Exercise directions:
Reproduce only the lines of the material below that start at the line containing "Result | experiment |" and stop at the line containing "5.339 10⁻¹⁶ Ω m² | - |". Keep both end lines.

Listed records:
--------
Calculated properties

| Formula | Symmetry | System | Theory | Remark | Result | experiment |
|---|---|---|---|---|---|---|
| TiTaWC3 | I4mm | - | PBEsol | - | electronic DOS in a window of about ±0.2 eV centered on the Fermi energy 0.305 states/eV per atom; arithmetic mean of the Voigt and Reuss shear moduli 218.1 GPa; VRH-averaged elastic modulus E 536.7 GPa; C11 628.2 GPa; C12 267.8 GPa; C13 122.7 GPa | - |
| Ru₃Zr | Pm3̄m | - | PBEsol | - | electronic DOS in a window of about ±0.2 eV centered on the Fermi energy 1.082 states/eV per atom; average v_F 4.661 10⁵ m/s; isotropically averaged Drude plasma energy 7.441 eV; direction-averaged ρλ 5.339 10⁻¹⁶ Ω m² | - |
| HfWC | P3m1 | - | PBEsol | - | electronic DOS in a window of about ±0.2 eV centered on the Fermi energy 0.363 states/eV per atom; average v_F 2.261 10⁵ m/s; arithmetic mean of the Voigt and Reuss shear moduli 115.0 GPa; VRH-averaged elastic modulus E 298.7 GPa; C11 438.6 GPa; C12 160.9 GPa | - |
| Pd₂CaGe₂ | I4/mmm | - | PBE | - | electronic DOS in a window of about ±0.2 eV centered on the Fermi energy 0.528 states/eV per atom | - |
| Au | Fm-3m | - | PBEsol | - | electronic DOS in a window of about ±0.2 eV centered on the Fermi energy 0.283 states/eV per atom; average v_F 13.39 10⁵ m/s; arithmetic mean of the Voigt and Reuss shear moduli 24.67 GPa; VRH-averaged elastic modulus E 70.72 GPa; C11 194.8 GPa; C12 167.5 GPa | shear modulus = 28 GPa (fcc, 293 K), Young's modulus = 79 GPa (fcc), C11 = 190 GPa, C12 = 157 GPa (fcc) |
| HfNbN | P3m1 | on the lattice of HfMoN | r²SCAN | - | electronic DOS in a window of about ±0.2 eV centered on the Fermi energy 0.218 states/eV per atom; average v_F 4.200 10⁵ m/s; isotropically averaged Drude plasma energy 2.996 eV; bare in-plane plasma frequency ω_p,ab 2.861 eV; intraband plasma frequency ω_p (E ∥ c) 3.249 eV; direction-averaged ρλ 27.38 10⁻¹⁶ Ω m² | - |
| rock-salt columbium carbide | - | - | r²SCAN | - | electronic DOS in a window of about ±0.2 eV centered on the Fermi energy 0.354 states/eV per atom; average v_F 8.416 10⁵ m/s; isotropically averaged Drude plasma energy 7.665 eV; direction-averaged ρλ 7.147 10⁻¹⁶ Ω m² | - |
| NiCu2Ag | P4/mmm | - | LDA | - | electronic DOS in a window of about ±0.2 eV centered on the Fermi energy 0.492 states/eV per atom; arithmetic mean of the Voigt and Reuss shear moduli 57.73 GPa; VRH-averaged elastic modulus E 156.9 GPa; C11 230.1 GPa; C12 156.5 GPa; C13 169.8 GPa | - |
| lanthanum nickel borocarbide (LaNi₂B₂C) | I4/mmm | - | PBEsol | - | electronic DOS in a window of about ±0.2 eV centered on the Fermi energy 0.369 states/eV per atom | - |
| B2 MgAg | Pm-3m | - | PBEsol | - | electronic DOS in a window of about ±0.2 eV centered on the Fermi energy 0.280 states/eV per atom; average v_F 12.71 10⁵ m/s; isotropically averaged Drude plasma energy 8.519 eV; direction-averaged ρλ 9.082 10⁻¹⁶ Ω m² | - |
| full-Heusler SnNi₂Ti | - | in the ScNi₂Sn lattice | LDA | - | electronic DOS in a window of about ±0.2 eV centered on the Fermi energy 0.672 states/eV per atom; average v_F 3.100 10⁵ m/s; maximum atom-resolved spin moment 0.000 μB | - |
| CsCl-type PdMg | - | biaxially strained by -1% in the (001) plane | r²SCAN | - | electronic DOS in a window of about ±0.2 eV centered on the Fermi energy 0.389 states/eV per atom; isotropically averaged Drude plasma energy 7.502 eV; bare in-plane plasma frequency ω_p,ab 7.210 eV; intraband plasma frequency ω_p (E ∥ c) 8.056 eV; direction-averaged ρλ 8.546 10⁻¹⁶ Ω m²; ρ_0λ within the basal plane 8.623 10⁻¹⁶ Ω m² | - |
| Al₃Ni₂ | P3̄m1 | in the Pt₂Al₃ lattice | PBEsol | - | electronic DOS in a window of about ±0.2 eV centered on the Fermi energy 0.294 states/eV per atom; isotropically averaged Drude plasma energy 4.933 eV; bare in-plane plasma frequency ω_p,ab 5.298 eV; intraband plasma frequency ω_p (E ∥ c) 4.106 eV; direction-averaged ρλ 15.09 10⁻¹⁶ Ω m²; ρ_0λ within the basal plane 13.11 10⁻¹⁶ Ω m² | - |
| AuLaGe | P6₃mc | biaxially strained by -0.75% in the (0001) plane | PBEsol | doubtful | electronic DOS in a window of about ±0.2 eV centered on the Fermi energy 0.222 states/eV per atom | - |
| PtRu3 | Pmmm | - | WC | - | electronic DOS in a window of about ±0.2 eV centered on the Fermi energy 1.017 states/eV per atom; average v_F 4.806 10⁵ m/s | - |
| TiNb₂C₃ | P3̄m1 | - | PBEsol | - | electronic DOS in a window of about ±0.2 eV centered on the Fermi energy 0.334 states/eV per atom; arithmetic mean of the Voigt and Reuss shear moduli 211.0 GPa; VRH-averaged elastic modulus E 513.2 GPa; C11 577.5 GPa; C12 150.1 GPa; C13 180.6 GPa | - |
| beta1-ZnNi | P4/mmm | - | r²SCAN | - | electronic DOS in a window of about ±0.2 eV centered on the Fermi energy 0.283 states/eV per atom; average v_F 7.712 10⁵ m/s; isotropically averaged Drude plasma energy 6.441 eV; bare in-plane plasma frequency ω_p,ab 5.483 eV; intraband plasma frequency ω_p (E ∥ c) 8.021 eV; direction-averaged ρλ 9.920 10⁻¹⁶ Ω m² | - |
| Ga₂Re | P6₃/mmc | - | PBEsol | - | electronic DOS in a window of about ±0.2 eV centered on the Fermi energy 0.345 states/eV per atom; isotropically averaged Drude plasma energy 3.651 eV; bare in-plane plasma frequency ω_p,ab 3.818 eV; intraband plasma frequency ω_p (E ∥ c) 3.292 eV; direction-averaged ρλ 18.14 10⁻¹⁶ Ω m²; ρ_0λ within the basal plane 17.25 10⁻¹⁶ Ω m² | - |
| hcp scandium | - | - | LDA | doubtful | electronic DOS in a window of about ±0.2 eV centered on the Fermi energy 1.884 states/eV per atom | - |
| C15 V₂Ta | - | +3% equibiaxial strain in (001), other strain components zero | PBEsol | - | electronic DOS in a window of about ±0.2 eV centered on the Fermi energy 1.366 states/eV per atom; isotropically averaged Drude plasma energy 3.291 eV; bare in-plane plasma frequency ω_p,ab 3.171 eV; intraband plasma frequency ω_p (E ∥ c) 3.519 eV; direction-averaged ρλ 8.794 10⁻¹⁶ Ω m²; ρ_0λ within the basal plane 9.428 10⁻¹⁶ Ω m² | - |
| NbSiAs | P4/nmm | - | PBEsol | - | electronic DOS in a window of about ±0.2 eV centered on the Fermi energy 0.196 states/eV per atom; isotropically averaged Drude plasma energy 2.051 eV; bare in-plane plasma frequency ω_p,ab 2.133 eV; intraband plasma frequency ω_p (E ∥ c) 1.877 eV; direction-averaged ρλ 49.15 10⁻¹⁶ Ω m²; ρ_0λ within the basal plane 44.13 10⁻¹⁶ Ω m² | - |
| AuLi₃ | Fm3̄m | - | PBE | - | electronic DOS in a window of about ±0.2 eV centered on the Fermi energy 0.330 states/eV per atom; average v_F 7.343 10⁵ m/s | - |
| Be | P63/mmc | +2.4% uniaxial strain along [0001], other dimensions held | PBEsol | - | electronic DOS in a window of about ±0.2 eV centered on the Fermi energy 0.057 states/eV per atom; isotropically averaged Drude plasma energy 5.289 eV; bare in-plane plasma frequency ω_p,ab 5.680 eV; intraband plasma frequency ω_p (E ∥ c) 4.404 eV; direction-averaged ρλ 22.05 10⁻¹⁶ Ω m²; ρ_0λ within the basal plane 19.59 10⁻¹⁶ Ω m² | - |
| hexagonal close-packed yttrium | - | biaxially strained by +1% in the (0001) plane | AM05 | - | electronic DOS in a window of about ±0.2 eV centered on the Fermi energy 1.909 states/eV per atom; average v_F 2.696 10⁵ m/s; strain-induced change in total energy 1.665 meV/atom; mean in-plane stress σ_∥ (positive = tensile) 0.883 GPa | - |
--------
Response below:
| Formula | Symmetry | System | Theory | Remark | Result | experiment |
|---|---|---|---|---|---|---|
| TiTaWC3 | I4mm | - | PBEsol | - | electronic DOS in a window of about ±0.2 eV centered on the Fermi energy 0.305 states/eV per atom; arithmetic mean of the Voigt and Reuss shear moduli 218.1 GPa; VRH-averaged elastic modulus E 536.7 GPa; C11 628.2 GPa; C12 267.8 GPa; C13 122.7 GPa | - |
| Ru₃Zr | Pm3̄m | - | PBEsol | - | electronic DOS in a window of about ±0.2 eV centered on the Fermi energy 1.082 states/eV per atom; average v_F 4.661 10⁵ m/s; isotropically averaged Drude plasma energy 7.441 eV; direction-averaged ρλ 5.339 10⁻¹⁶ Ω m² | - |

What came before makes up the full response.